◆ TASK OBJECTIVE: Each line below must be transcribed with no word changed.

*** TASK INPUTS Section Begins ***

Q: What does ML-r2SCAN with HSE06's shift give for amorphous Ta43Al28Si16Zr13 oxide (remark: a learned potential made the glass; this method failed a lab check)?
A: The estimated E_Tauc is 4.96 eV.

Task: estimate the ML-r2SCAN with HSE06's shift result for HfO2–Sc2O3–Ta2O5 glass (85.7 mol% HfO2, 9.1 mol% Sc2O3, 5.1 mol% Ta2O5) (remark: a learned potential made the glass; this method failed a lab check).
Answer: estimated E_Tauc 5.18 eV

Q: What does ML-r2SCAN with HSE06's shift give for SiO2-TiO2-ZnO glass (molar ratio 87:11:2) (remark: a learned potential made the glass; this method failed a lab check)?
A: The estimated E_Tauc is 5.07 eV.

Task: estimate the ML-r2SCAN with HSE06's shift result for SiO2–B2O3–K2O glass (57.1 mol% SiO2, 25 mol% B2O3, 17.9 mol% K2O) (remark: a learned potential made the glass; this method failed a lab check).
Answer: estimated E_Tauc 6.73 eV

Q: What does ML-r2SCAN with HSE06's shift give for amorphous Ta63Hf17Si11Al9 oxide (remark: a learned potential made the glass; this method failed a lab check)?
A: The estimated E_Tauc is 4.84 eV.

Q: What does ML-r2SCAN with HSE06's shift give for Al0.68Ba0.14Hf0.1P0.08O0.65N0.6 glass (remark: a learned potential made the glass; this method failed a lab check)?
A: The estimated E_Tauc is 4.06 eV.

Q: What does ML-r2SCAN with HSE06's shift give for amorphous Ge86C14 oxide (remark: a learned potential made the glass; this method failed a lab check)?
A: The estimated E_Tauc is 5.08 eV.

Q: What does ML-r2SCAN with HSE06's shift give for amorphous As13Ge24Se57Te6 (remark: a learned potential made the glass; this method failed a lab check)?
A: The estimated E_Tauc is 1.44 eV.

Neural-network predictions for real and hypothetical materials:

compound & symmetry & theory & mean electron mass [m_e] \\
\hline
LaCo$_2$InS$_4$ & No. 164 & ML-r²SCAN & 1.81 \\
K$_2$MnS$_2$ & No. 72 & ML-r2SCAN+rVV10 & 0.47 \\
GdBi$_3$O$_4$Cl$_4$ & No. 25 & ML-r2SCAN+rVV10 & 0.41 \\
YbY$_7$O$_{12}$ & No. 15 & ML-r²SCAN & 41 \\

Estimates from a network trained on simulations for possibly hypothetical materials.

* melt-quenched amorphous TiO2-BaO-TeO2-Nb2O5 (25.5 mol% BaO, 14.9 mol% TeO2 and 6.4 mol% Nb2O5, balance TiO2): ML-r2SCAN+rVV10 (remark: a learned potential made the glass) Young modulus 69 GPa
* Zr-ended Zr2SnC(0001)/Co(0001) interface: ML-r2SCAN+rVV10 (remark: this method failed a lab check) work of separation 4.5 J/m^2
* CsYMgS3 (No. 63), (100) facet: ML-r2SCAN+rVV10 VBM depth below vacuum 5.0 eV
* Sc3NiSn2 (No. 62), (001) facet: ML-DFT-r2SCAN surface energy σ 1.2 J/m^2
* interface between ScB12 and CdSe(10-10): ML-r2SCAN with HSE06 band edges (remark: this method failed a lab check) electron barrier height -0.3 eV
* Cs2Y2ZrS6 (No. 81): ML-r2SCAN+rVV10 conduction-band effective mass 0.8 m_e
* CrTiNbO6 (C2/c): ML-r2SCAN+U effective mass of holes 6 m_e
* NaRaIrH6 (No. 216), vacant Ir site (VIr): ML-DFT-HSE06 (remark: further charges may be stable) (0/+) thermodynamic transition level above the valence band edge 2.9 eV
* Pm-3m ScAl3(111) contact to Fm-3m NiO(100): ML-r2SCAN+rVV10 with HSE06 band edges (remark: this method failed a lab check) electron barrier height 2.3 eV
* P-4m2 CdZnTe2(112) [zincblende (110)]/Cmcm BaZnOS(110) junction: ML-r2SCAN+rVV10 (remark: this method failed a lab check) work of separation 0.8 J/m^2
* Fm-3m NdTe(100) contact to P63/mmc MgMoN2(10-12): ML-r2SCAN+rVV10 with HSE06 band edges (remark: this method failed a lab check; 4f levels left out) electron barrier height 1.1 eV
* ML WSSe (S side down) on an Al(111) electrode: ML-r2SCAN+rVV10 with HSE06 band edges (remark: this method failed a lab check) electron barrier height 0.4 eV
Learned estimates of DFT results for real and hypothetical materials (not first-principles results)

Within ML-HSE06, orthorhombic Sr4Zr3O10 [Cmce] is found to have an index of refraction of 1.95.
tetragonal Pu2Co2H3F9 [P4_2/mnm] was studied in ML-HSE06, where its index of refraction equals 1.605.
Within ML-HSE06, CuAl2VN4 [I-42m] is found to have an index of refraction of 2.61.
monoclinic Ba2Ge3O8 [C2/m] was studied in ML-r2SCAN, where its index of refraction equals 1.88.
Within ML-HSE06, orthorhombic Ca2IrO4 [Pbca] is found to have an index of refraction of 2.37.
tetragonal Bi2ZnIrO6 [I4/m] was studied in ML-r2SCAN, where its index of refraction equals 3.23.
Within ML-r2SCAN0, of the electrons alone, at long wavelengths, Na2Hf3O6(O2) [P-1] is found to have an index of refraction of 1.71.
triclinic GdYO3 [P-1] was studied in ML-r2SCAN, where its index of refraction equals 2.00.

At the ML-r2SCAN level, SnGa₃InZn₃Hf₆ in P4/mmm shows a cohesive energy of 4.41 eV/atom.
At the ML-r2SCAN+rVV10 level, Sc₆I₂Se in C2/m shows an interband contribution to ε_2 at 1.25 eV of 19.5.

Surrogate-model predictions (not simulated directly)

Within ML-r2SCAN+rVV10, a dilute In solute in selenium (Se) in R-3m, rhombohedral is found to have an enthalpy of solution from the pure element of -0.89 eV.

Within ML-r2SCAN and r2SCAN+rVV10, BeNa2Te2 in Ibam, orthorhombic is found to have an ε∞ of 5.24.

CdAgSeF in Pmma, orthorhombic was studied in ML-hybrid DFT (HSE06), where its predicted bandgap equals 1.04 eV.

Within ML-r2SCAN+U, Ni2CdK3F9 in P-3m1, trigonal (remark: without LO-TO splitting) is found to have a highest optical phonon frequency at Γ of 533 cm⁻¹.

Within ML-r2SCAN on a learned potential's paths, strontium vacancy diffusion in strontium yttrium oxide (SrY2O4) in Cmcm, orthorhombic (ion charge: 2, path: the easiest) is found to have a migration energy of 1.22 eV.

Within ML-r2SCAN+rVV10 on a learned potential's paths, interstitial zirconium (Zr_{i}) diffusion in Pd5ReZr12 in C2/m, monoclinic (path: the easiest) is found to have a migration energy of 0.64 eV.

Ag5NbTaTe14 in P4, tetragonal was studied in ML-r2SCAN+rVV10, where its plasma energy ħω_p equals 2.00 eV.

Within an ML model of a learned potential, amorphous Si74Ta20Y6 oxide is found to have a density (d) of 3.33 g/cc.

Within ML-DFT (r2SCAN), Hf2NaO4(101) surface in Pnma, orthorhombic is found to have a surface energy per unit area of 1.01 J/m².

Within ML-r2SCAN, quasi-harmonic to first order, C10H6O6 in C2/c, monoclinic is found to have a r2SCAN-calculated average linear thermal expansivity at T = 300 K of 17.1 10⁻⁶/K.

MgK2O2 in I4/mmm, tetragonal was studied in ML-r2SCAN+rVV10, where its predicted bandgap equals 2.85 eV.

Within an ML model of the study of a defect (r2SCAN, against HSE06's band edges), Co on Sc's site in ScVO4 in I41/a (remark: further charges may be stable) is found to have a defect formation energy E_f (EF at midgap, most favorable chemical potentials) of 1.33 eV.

*** TASK INPUTS Section Ends ***

◆ RESULT:
Q: What does ML-r2SCAN with HSE06's shift give for amorphous Ta43Al28Si16Zr13 oxide (remark: a learned potential made the glass; this method failed a lab check)?
A: The estimated E_Tauc is 4.96 eV.

Task: estimate the ML-r2SCAN with HSE06's shift result for HfO2–Sc2O3–Ta2O5 glass (85.7 mol% HfO2, 9.1 mol% Sc2O3, 5.1 mol% Ta2O5) (remark: a learned potential made the glass; this method failed a lab check).
Answer: estimated E_Tauc 5.18 eV

Q: What does ML-r2SCAN with HSE06's shift give for SiO2-TiO2-ZnO glass (molar ratio 87:11:2) (remark: a learned potential made the glass; this method failed a lab check)?
A: The estimated E_Tauc is 5.07 eV.

Task: estimate the ML-r2SCAN with HSE06's shift result for SiO2–B2O3–K2O glass (57.1 mol% SiO2, 25 mol% B2O3, 17.9 mol% K2O) (remark: a learned potential made the glass; this method failed a lab check).
Answer: estimated E_Tauc 6.73 eV

Q: What does ML-r2SCAN with HSE06's shift give for amorphous Ta63Hf17Si11Al9 oxide (remark: a learned potential made the glass; this method failed a lab check)?
A: The estimated E_Tauc is 4.84 eV.

Q: What does ML-r2SCAN with HSE06's shift give for Al0.68Ba0.14Hf0.1P0.08O0.65N0.6 glass (remark: a learned potential made the glass; this method failed a lab check)?
A: The estimated E_Tauc is 4.06 eV.

Q: What does ML-r2SCAN with HSE06's shift give for amorphous Ge86C14 oxide (remark: a learned potential made the glass; this method failed a lab check)?
A: The estimated E_Tauc is 5.08 eV.

Q: What does ML-r2SCAN with HSE06's shift give for amorphous As13Ge24Se57Te6 (remark: a learned potential made the glass; this method failed a lab check)?
A: The estimated E_Tauc is 1.44 eV.

Neural-network predictions for real and hypothetical materials:

compound & symmetry & theory & mean electron mass [m_e] \\
\hline
LaCo$_2$InS$_4$ & No. 164 & ML-r²SCAN & 1.81 \\
K$_2$MnS$_2$ & No. 72 & ML-r2SCAN+rVV10 & 0.47 \\
GdBi$_3$O$_4$Cl$_4$ & No. 25 & ML-r2SCAN+rVV10 & 0.41 \\
YbY$_7$O$_{12}$ & No. 15 & ML-r²SCAN & 41 \\

Estimates from a network trained on simulations for possibly hypothetical materials.

* melt-quenched amorphous TiO2-BaO-TeO2-Nb2O5 (25.5 mol% BaO, 14.9 mol% TeO2 and 6.4 mol% Nb2O5, balance TiO2): ML-r2SCAN+rVV10 (remark: a learned potential made the glass) Young modulus 69 GPa
* Zr-ended Zr2SnC(0001)/Co(0001) interface: ML-r2SCAN+rVV10 (remark: this method failed a lab check) work of separation 4.5 J/m^2
* CsYMgS3 (No. 63), (100) facet: ML-r2SCAN+rVV10 VBM depth below vacuum 5.0 eV
* Sc3NiSn2 (No. 62), (001) facet: ML-DFT-r2SCAN surface energy σ 1.2 J/m^2
* interface between ScB12 and CdSe(10-10): ML-r2SCAN with HSE06 band edges (remark: this method failed a lab check) electron barrier height -0.3 eV
* Cs2Y2ZrS6 (No. 81): ML-r2SCAN+rVV10 conduction-band effective mass 0.8 m_e
* CrTiNbO6 (C2/c): ML-r2SCAN+U effective mass of holes 6 m_e
* NaRaIrH6 (No. 216), vacant Ir site (VIr): ML-DFT-HSE06 (remark: further charges may be stable) (0/+) thermodynamic transition level above the valence band edge 2.9 eV
* Pm-3m ScAl3(111) contact to Fm-3m NiO(100): ML-r2SCAN+rVV10 with HSE06 band edges (remark: this method failed a lab check) electron barrier height 2.3 eV
* P-4m2 CdZnTe2(112) [zincblende (110)]/Cmcm BaZnOS(110) junction: ML-r2SCAN+rVV10 (remark: this method failed a lab check) work of separation 0.8 J/m^2
* Fm-3m NdTe(100) contact to P63/mmc MgMoN2(10-12): ML-r2SCAN+rVV10 with HSE06 band edges (remark: this method failed a lab check; 4f levels left out) electron barrier height 1.1 eV
* ML WSSe (S side down) on an Al(111) electrode: ML-r2SCAN+rVV10 with HSE06 band edges (remark: this method failed a lab check) electron barrier height 0.4 eV
Learned estimates of DFT results for real and hypothetical materials (not first-principles results)

Within ML-HSE06, orthorhombic Sr4Zr3O10 [Cmce] is found to have an index of refraction of 1.95.
tetragonal Pu2Co2H3F9 [P4_2/mnm] was studied in ML-HSE06, where its index of refraction equals 1.605.
Within ML-HSE06, CuAl2VN4 [I-42m] is found to have an index of refraction of 2.61.
monoclinic Ba2Ge3O8 [C2/m] was studied in ML-r2SCAN, where its index of refraction equals 1.88.
Within ML-HSE06, orthorhombic Ca2IrO4 [Pbca] is found to have an index of refraction of 2.37.
tetragonal Bi2ZnIrO6 [I4/m] was studied in ML-r2SCAN, where its index of refraction equals 3.23.
Within ML-r2SCAN0, of the electrons alone, at long wavelengths, Na2Hf3O6(O2) [P-1] is found to have an index of refraction of 1.71.
triclinic GdYO3 [P-1] was studied in ML-r2SCAN, where its index of refraction equals 2.00.

At the ML-r2SCAN level, SnGa₃InZn₃Hf₆ in P4/mmm shows a cohesive energy of 4.41 eV/atom.
At the ML-r2SCAN+rVV10 level, Sc₆I₂Se in C2/m shows an interband contribution to ε_2 at 1.25 eV of 19.5.

Surrogate-model predictions (not simulated directly)

Within ML-r2SCAN+rVV10, a dilute In solute in selenium (Se) in R-3m, rhombohedral is found to have an enthalpy of solution from the pure element of -0.89 eV.

Within ML-r2SCAN and r2SCAN+rVV10, BeNa2Te2 in Ibam, orthorhombic is found to have an ε∞ of 5.24.

CdAgSeF in Pmma, orthorhombic was studied in ML-hybrid DFT (HSE06), where its predicted bandgap equals 1.04 eV.

Within ML-r2SCAN+U, Ni2CdK3F9 in P-3m1, trigonal (remark: without LO-TO splitting) is found to have a highest optical phonon frequency at Γ of 533 cm⁻¹.

Within ML-r2SCAN on a learned potential's paths, strontium vacancy diffusion in strontium yttrium oxide (SrY2O4) in Cmcm, orthorhombic (ion charge: 2, path: the easiest) is found to have a migration energy of 1.22 eV.

Within ML-r2SCAN+rVV10 on a learned potential's paths, interstitial zirconium (Zr_{i}) diffusion in Pd5ReZr12 in C2/m, monoclinic (path: the easiest) is found to have a migration energy of 0.64 eV.

Ag5NbTaTe14 in P4, tetragonal was studied in ML-r2SCAN+rVV10, where its plasma energy ħω_p equals 2.00 eV.

Within an ML model of a learned potential, amorphous Si74Ta20Y6 oxide is found to have a density (d) of 3.33 g/cc.

Within ML-DFT (r2SCAN), Hf2NaO4(101) surface in Pnma, orthorhombic is found to have a surface energy per unit area of 1.01 J/m².

Within ML-r2SCAN, quasi-harmonic to first order, C10H6O6 in C2/c, monoclinic is found to have a r2SCAN-calculated average linear thermal expansivity at T = 300 K of 17.1 10⁻⁶/K.

MgK2O2 in I4/mmm, tetragonal was studied in ML-r2SCAN+rVV10, where its predicted bandgap equals 2.85 eV.

Within an ML model of the study of a defect (r2SCAN, against HSE06's band edges), Co on Sc's site in ScVO4 in I41/a (remark: further charges may be stable) is found to have a defect formation energy E_f (EF at midgap, most favorable chemical potentials) of 1.33 eV.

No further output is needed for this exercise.